Aim of the task: The word to look for is "compound". Report every line of the entries below that has it.

┌─ Source records

# Neural-network predictions for possibly hypothetical materials

Y2Tl2Be [C2/m]; ML-r²SCAN; E_form: -0.37 eV/atom
Rh3Tl5Sm2Se10 [R-3m]; ML-GGA-PBEsol; E_form: -0.75 eV/atom
PtZrSc2O [P4/mmm]; ML-r²SCAN; E_form: -1.79 eV/atom
NiHfN2 [Amm2]; ML-r²SCAN; E_form: -0.99 eV/atom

{"compound": "CaSr2ZnO4", "space_group": "Cmcm", "method": "ML-HSE06", "ε∞": 3.41}
{"compound": "Ca2NbSbF12", "space_group": "P1", "method": "ML-r2SCAN", "modulus of rigidity [GPa]": 12.2}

└─

Answer below:
{"compound": "CaSr2ZnO4", "space_group": "Cmcm", "method": "ML-HSE06", "ε∞": 3.41}
{"compound": "Ca2NbSbF12", "space_group": "P1", "method": "ML-r2SCAN", "modulus of rigidity [GPa]": 12.2}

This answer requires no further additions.